● **DIRECTIONS FOR THIS TASK**
From the first line of the records below through the line containing "α-quartz silica &", copy everything exactly and nothing more.

● **DATA**
Simulation summary

Compound & Symmetry & Case & Method & Remark & Result & experiment \\
\hline
orthorhombic barium metaplumbate & - & - & MACE-MPA-0 (machine-learned potential) & - & ΔE$_{f}$ -1.8 eV per atom & - \\
trigonal Sn$_{2}$S$_{3}$Te & P3m1 & point defect $\mathrm{V_{S}}^{0}$ (site 1 of 3), 24-atom cell, chemical potentials of the pure elements & PET-OMAD-S (machine-learned potential) & doubtful: it includes the strain energy of another functional's geometry & defect formation energy 1.6 eV & - \\
monoclinic BiSb$_{3}$Se$_{4}$Te$_{2}$ & Pm & free-standing 2D crystal, 2-layer stack & PBE+D3(BJ) & - & CBM depth below vacuum 4.7 eV & - \\
α-quartz silica & - & (0001) slab, 5.5 Å thick layer & r²SCAN & doubtful: it includes the strain energy of another functional's geometry & surface formation energy 2.5 J/m2 & SiO2 (quartz, P3121): mean surface energy 0.78 J/m² (powder) \\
resistivity at 300 K equals 23.73 μΩ cm, its resistivity at 300 K of a square wire 8 nm wide in r2SCAN, with any correction for spin-orbit coupling equals 38.9 μΩ cm, its Drude lifetime of the electrons at 300 K in r2SCAN, with any correction for spin-orbit coupling equals 11.1 fs, its ratio of the highest to the lowest resistivity by direction in r2SCAN, with any correction for spin-orbit coupling equals 1.10 and its phonon-limited resistivity at 300 K along the best direction in r2SCAN, with any correction for spin-orbit coupling equals 22.77 μΩ cm. Experiment gives VB (Cmcm) a resistivity of 35 μΩ cm (293 K). CrB-type vanadium monoboride was studied in phonons alone in r²SCAN, at 300 K, where its mean free path of electrons at 300 K in r2SCAN, with any correction for spin-orbit coupling equals 14.7 nm and its phonon-limited resistivity at 300 K equals 10.10 μΩ cm. ZrSn2 (Fddd) was studied in the Boltzmann equation for a metal (on r²SCAN's electron-phonon coupling, with PBEsol's spin-orbit correction), where its mean free path of electrons at 300 K in r2SCAN, with any correction for spin-orbit coupling equals 12.4 nm, its phonon-limited resistivity at 300 K in r2SCAN, with any correction for spin-orbit coupling equals 16.23 μΩ cm, its resistivity at 300 K of a square wire 8 nm wide in r2SCAN, with any correction for spin-orbit coupling equals 34.2 μΩ cm, its Drude lifetime of the electrons at 300 K equals 14.1 fs, its ratio of the highest to the lowest resistivity by direction in r2SCAN, with any correction for spin-orbit coupling equals 1.20 and its phonon-limited resistivity at 300 K along the best direction in r2SCAN, with any correction for spin-orbit coupling equals 15.02 μΩ cm. Within the Boltzmann equation for a metal (on r²SCAN's electron-phonon coupling, with PBEsol's spin-orbit correction), NaHf4N5 (Immm) is found to have a mean free path of electrons at 300 K in r2SCAN, with any correction for spin-orbit coupling of 5.0 nm, a phonon-limited resistivity at 300 K of 40.71 μΩ cm, a resistivity at 300 K of a square wire 8 nm wide in r2SCAN, with any correction for spin-orbit coupling of 36.9 μΩ cm, a Drude lifetime of the electrons at 300 K in r2SCAN, with any correction for spin-orbit coupling of 5.9 fs, a ratio of the highest to the lowest resistivity by direction in r2SCAN, with any correction for spin-orbit coupling of 6.43 and a phonon-limited resistivity at 300 K along the best direction in r2SCAN, with any correction for spin-orbit coupling of 28.35 μΩ cm. DyCu2Al (P6_3/mmc) was studied in phonons alone in r²SCAN, at 300 K, where its mean free path of electrons at 300 K in r2SCAN, with any correction for spin-orbit coupling equals 6.0 nm and its phonon-limited resistivity at 300 K equals 21.18 μΩ cm. Within phonons alone in r²SCAN, at 300 K, Li2PdH2 (I4/mmm) is found to have a mean free path of electrons at 300 K in r2SCAN, with any correction for spin-orbit coupling of 38.5 nm and a phonon-limited resistivity at 300 K in r2SCAN, with any correction for spin-orbit coupling of 10.83 μΩ cm. Within the Boltzmann equation for a metal (on r²SCAN's electron-phonon coupling, with PBEsol's spin-orbit correction), La3HgO2 (Immm) is found to have a mean free path of electrons at 300 K in r2SCAN, with any correction for spin-orbit coupling of 3.5 nm, a phonon-limited resistivity at 300 K in r2SCAN, with any correction for spin-orbit coupling of 62.31 μΩ cm, a resistivity at 300 K of a square wire 8 nm wide in r2SCAN, with any correction for spin-orbit coupling of 74.0 μΩ cm, a Drude lifetime of the electrons at 300 K in r2SCAN, with any correction for spin-orbit coupling of 7.8 fs, a ratio of the highest to the lowest resistivity by direction in r2SCAN, with any correction for spin-orbit coupling of 1.24 and a phonon-limited resistivity at 300 K along the best direction in r2SCAN, with any correction for spin-orbit coupling of 55.78 μΩ cm. Within phonons alone in r²SCAN, at 300 K, Ti3ZnB4 (Pmmm) is found to have a mean free path of electrons at 300 K in r2SCAN, with any correction for spin-orbit coupling of 17.3 nm and a phonon-limited resistivity at 300 K in r2SCAN, with any correction for spin-orbit coupling of 16.81 μΩ cm. Within the Boltzmann equation for a metal (on r²SCAN's electron-phonon coupling, with PBEsol's spin-orbit correction), AuCu3-type YSn3 is found to have a mean free path of electrons at 300 K in r2SCAN, with any correction for spin-orbit coupling of 3.2 nm, a phonon-limited resistivity at 300 K in r2SCAN, with any correction for spin-orbit coupling of 33.45 μΩ cm, a resistivity at 300 K of a square wire 8 nm wide in r2SCAN, with any correction for spin-orbit coupling of 46.2 μΩ cm, a Drude lifetime of the electrons at 300 K in r2SCAN, with any correction for spin-orbit coupling of 2.8 fs, a ratio of the highest to the lowest resistivity by direction in r2SCAN, with any correction for spin-orbit coupling of 1.00 and a phonon-limited resistivity at 300 K along the best direction in r2SCAN, with any correction for spin-orbit coupling of 33.45 μΩ cm. V4AlC3 MAX phase was studied in phonons alone in r²SCAN, at 300 K, where its mean free path of electrons at 300 K in r2SCAN, with any correction for spin-orbit coupling equals 6.3 nm and its phonon-limited resistivity at 300 K equals 37.08 μΩ cm. Within the Boltzmann equation for a metal (on r²SCAN's electron-phonon coupling, with PBEsol's spin-orbit correction), TiTa2C3 (Immm) is found to have a mean free path of electrons at 300 K in r2SCAN, with any correction for spin-orbit coupling of 5.4 nm, a phonon-limited resistivity at 300 K in r2SCAN, with any correction for spin-orbit coupling of 16.96 μΩ cm, a resistivity at 300 K of a square wire 8 nm wide in r2SCAN, with any correction for spin-orbit coupling of 20.7 μΩ cm, a Drude lifetime of the electrons at 300 K in r2SCAN, with any correction for spin-orbit coupling of 6.4 fs, a ratio of the highest to the lowest resistivity by direction in r2SCAN, with any correction for spin-orbit coupling of 1.19 and a phonon-limited resistivity at 300 K along the best direction in r2SCAN, with any correction for spin-orbit coupling of 15.69 μΩ cm. Within the Boltzmann equation for a metal (on r²SCAN's electron-phonon coupling, with PBEsol's spin-orbit correction), La7Pb3O2 (Cmmm) is found to have a mean free path of electrons at 300 K in r2SCAN, with any correction for spin-orbit coupling of 2.9 nm, a phonon-limited resistivity at 300 K of 75.53 μΩ cm, a resistivity at 300 K of a square wire 8 nm wide in r2SCAN, with any correction for spin-orbit coupling of 63.0 μΩ cm, a Drude lifetime of the electrons at 300 K in r2SCAN, with any correction for spin-orbit coupling of 7.1 fs, a ratio of the highest to the lowest resistivity by direction in r2SCAN, with any correction for spin-orbit coupling of 2.71 and a phonon-limited resistivity at 300 K along the best direction in r2SCAN, with any correction for spin-orbit coupling of 54.65 μΩ cm. Ti4SiN3 (P6_3/mmc) was studied in phonons alone in r²SCAN, at 300 K, where its mean free path of electrons at 300 K in r2SCAN, with any correction for spin-orbit coupling equals 3.4 nm and its phonon-limited resistivity at 300 K equals 36.88 μΩ cm. Within the Boltzmann equation for a metal (on r²SCAN's electron-phonon coupling, with PBEsol's spin-orbit correction), Y3P2Te (P-3m1) is found to have a mean free path of electrons at 300 K in r2SCAN, with any correction for spin-orbit coupling of 16.3 nm, a phonon-limited resistivity at 300 K in r2SCAN, with any correction for spin-orbit coupling of 18.80 μΩ cm, a resistivity at 300 K of a square wire 8 nm wide in r2SCAN, with any correction for spin-orbit coupling of 37.2 μΩ cm, a Drude lifetime of the electrons at 300 K in r2SCAN, with any correction for spin-orbit coupling of 22.7 fs, a ratio of the highest to the lowest resistivity by direction in r2SCAN, with any correction for spin-orbit coupling of 4.48 and a phonon-limited resistivity at 300 K along the best direction in r2SCAN, with any correction for spin-orbit coupling of 13.93 μΩ cm. Ti5Si2C3 (R-3m) was studied in phonons alone in r²SCAN, at 300 K, where its mean free path of electrons at 300 K in r2SCAN, with any correction for spin-orbit coupling equals 9.9 nm and its phonon-limited resistivity at 300 K in r2SCAN, with any correction for spin-orbit coupling equals 18.39 μΩ cm. Y3ThBi4 (Cmmm) was studied in the Boltzmann equation for a metal (on r²SCAN's electron-phonon coupling, with PBEsol's spin-orbit correction), where its mean free path of electrons at 300 K in r2SCAN, with any correction for spin-orbit coupling equals 11.5 nm, its phonon-limited resistivity at 300 K in r2SCAN, with any correction for spin-orbit coupling equals 26.32 μΩ cm, its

● **RESPONSE AREA**
Simulation summary

Compound & Symmetry & Case & Method & Remark & Result & experiment \\
\hline
orthorhombic barium metaplumbate & - & - & MACE-MPA-0 (machine-learned potential) & - & ΔE$_{f}$ -1.8 eV per atom & - \\
trigonal Sn$_{2}$S$_{3}$Te & P3m1 & point defect $\mathrm{V_{S}}^{0}$ (site 1 of 3), 24-atom cell, chemical potentials of the pure elements & PET-OMAD-S (machine-learned potential) & doubtful: it includes the strain energy of another functional's geometry & defect formation energy 1.6 eV & - \\
monoclinic BiSb$_{3}$Se$_{4}$Te$_{2}$ & Pm & free-standing 2D crystal, 2-layer stack & PBE+D3(BJ) & - & CBM depth below vacuum 4.7 eV & - \\
α-quartz silica & - & (0001) slab, 5.5 Å thick layer & r²SCAN & doubtful: it includes the strain energy of another functional's geometry & surface formation energy 2.5 J/m2 & SiO2 (quartz, P3121): mean surface energy 0.78 J/m² (powder) \\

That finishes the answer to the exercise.